Task goal
Write out only the tail of the records, beginning at the line containing "basin volume (V)" and including the last line, exactly as written.

Stored entries
{"compound": "tetragonal LaCuAsF", "space_group": "#129", "method": "DFT (r2SCAN)", "electrons per atom (filled shells, As 4s)": 1.5, "band centre from the Fermi level (filled shells, As 4s) [eV]": -11.54, "electrons per atom (filled shells, As 4p)": 4.0, "band centre from the Fermi level (filled shells, As 4p) [eV]": -3.43, "electrons per atom (filled shells, F 2p)": 5.5, "band centre from the Fermi level (filled shells, F 2p) [eV]": -7.56}
{"compound": "Sr4Ag2Au5", "space_group": "P2/m", "method": "DFT (r2SCAN)", "states at the Fermi level [per eV per atom]": 0.32}
{"compound": "hexagonal Li₄Ba", "space_group": "#194", "method": "DFT (r2SCAN)", "resistivity times mean free path along worst axis [×10⁻¹⁶ Ω m²]": 31.7}
{"compound": "orthorhombic Y₂Ag₄Zn₃", "space_group": "#69", "method": "DFT (r2SCAN)", "remark": "elastically unstable", "elastic constant (C11) [GPa]": 157, "elastic constant (C12) [GPa]": 57.1, "elastic constant (C13) [GPa]": 49.9, "elastic constant (C22) [GPa]": 155, "elastic constant (C23) [GPa]": 65.7, "elastic constant (C33) [GPa]": 155}
{"compound": "Th6AsSe2S3", "space_group": "C2/m", "method": "DFT (r2SCAN)", "nearest neighbours (Th–S) [Å]": 2.85, "nearest neighbours (Th–As) [Å]": 2.97, "nearest neighbours (Th–Se) [Å]": 3.00}
{"compound": "trigonal ordered K₁.₅Na₀.₅FeO₄", "space_group": "#164", "method": "r2SCAN+U", "bulk modulus [GPa]": 35}
{"compound": "triclinic C₁₀H₁₀N₅O₆V", "space_group": "#2", "method": "r2SCAN+rVV10", "mean Bader basin volume (V) [Å³]": 6.8, "mean Bader basin volume (C) [Å³]": 8.6, "mean Bader basin volume (O) [Å³]": 17.0, "mean Bader basin volume (N) [Å³]": 14.8, "mean Bader basin volume (H) [Å³]": 4.5}
{"compound": "Au3InSb2", "space_group": "I4/mmm", "method": "DFT (r2SCAN)", "nearest neighbours (Au–Sb) [Å]": 2.74, "nearest neighbours (Au–In) [Å]": 2.81}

Task result
{"compound": "triclinic C₁₀H₁₀N₅O₆V", "space_group": "#2", "method": "r2SCAN+rVV10", "mean Bader basin volume (V) [Å³]": 6.8, "mean Bader basin volume (C) [Å³]": 8.6, "mean Bader basin volume (O) [Å³]": 17.0, "mean Bader basin volume (N) [Å³]": 14.8, "mean Bader basin volume (H) [Å³]": 4.5}
{"compound": "Au3InSb2", "space_group": "I4/mmm", "method": "DFT (r2SCAN)", "nearest neighbours (Au–Sb) [Å]": 2.74, "nearest neighbours (Au–In) [Å]": 2.81}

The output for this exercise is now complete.